How to complete this task:
Lines before the one containing "As for an overlayer" are left out; that line and every line after it, through the end of the records, are to be reproduced exactly.

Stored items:

About these data: all values are estimated by a machine-learned model of the named method and are neither calculated nor measured. Some random noise has been added.

Here the relaxed film-substrate work of separation for AgMg(110) bonded to Mg-ended MgB2(0001) (aluminium diboride structure) with S at 6.7 atoms per nm² in between (remark: this method has passed no lab check, and failed one on pairs that react) is given by ML-predicted r2SCAN+rVV10 as 1.57 J/m2.
The separation energy per unit area (after relaxation, impurity kept on the side that minimizes the energy) that ML-predicted r2SCAN+rVV10 assigns to an overlayer of Tl(0001) on ζ-Fe2N-type Mo2C(110) with 10.9 S atoms per square nanometre at the buried interface (remark: this method has passed no lab check, and failed one on pairs that react) is about 1.1 J/m2.
Property: relaxed film-substrate work of separation; system: the Ag(001)/TeO2(101) (paratellurite structure) interface after the addition of 3.5e14 Si atoms per square centimetre (remark: not checked against measurements); ML-predicted r2SCAN value: 0.3 J/m2.
For Au(111) on Mo-ended CuAl2-type Mo2B(001) with an amount of B equivalent to 0.71 ML between them (remark: this method has passed no lab check, and failed one on pairs that react), the work of separation after relaxation expected from ML-predicted r2SCAN+rVV10 is 2.72 J/m2.
Entry for the Pt(111)/rhenium trioxide-type ReO3(110) interface after the addition of 4.4 atoms/nm² of H (remark: this method has passed no lab check, and failed one on pairs that react): ML-predicted r2SCAN+rVV10 work of adhesion (energy per area to part the interface into relaxed surfaces, leaving the impurity where the energy is lower) = 0.5 J/m².
Method: ML-predicted r2SCAN+rVV10; property: relaxed separation work (lower of the values for leaving the impurity on the film or on the substrate); structure: Ag(001) on IrO2(101) (rutile structure) with 4.1 atoms/nm² of B where the two meet (remark: this method has passed no lab check, and failed one on pairs that react); value: 1.19 J/m2.
Evaluating the interfacial work of separation (both surfaces relaxed, impurity retained by the one that binds it more strongly) for Ag(111) on W5Si3-type Mo5Si3(101) with S impurities at 5.8e14 cm⁻² where the two meet (remark: this method has passed no lab check, and failed one on pairs that react) with ML-predicted r2SCAN+rVV10 gives about 1.17 J/m².
As for an overlayer of Cr(110) on rock salt-type ZrN(110) with an amount of Cl equivalent to 0.12 ML at the buried interface (remark: not checked against measurements), the separation energy per unit area (after relaxation, impurity kept on the side that minimizes the energy) with ML-predicted r2SCAN comes out at about 1.7 J/m2.
For the relaxed work of adhesion of Ni(001) in contact with TiO2-ended cubic perovskite-type BaTiO3(001) across an interface containing Ti impurities at 8.8e14 cm⁻² (remark: this method failed a lab check: a work of adhesion's change between two substrates), ML-predicted r2SCAN+rVV10 yields about 3.5 J/m2.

Task response:
As for an overlayer of Cr(110) on rock salt-type ZrN(110) with an amount of Cl equivalent to 0.12 ML at the buried interface (remark: not checked against measurements), the separation energy per unit area (after relaxation, impurity kept on the side that minimizes the energy) with ML-predicted r2SCAN comes out at about 1.7 J/m2.
For the relaxed work of adhesion of Ni(001) in contact with TiO2-ended cubic perovskite-type BaTiO3(001) across an interface containing Ti impurities at 8.8e14 cm⁻² (remark: this method failed a lab check: a work of adhesion's change between two substrates), ML-predicted r2SCAN+rVV10 yields about 3.5 J/m2.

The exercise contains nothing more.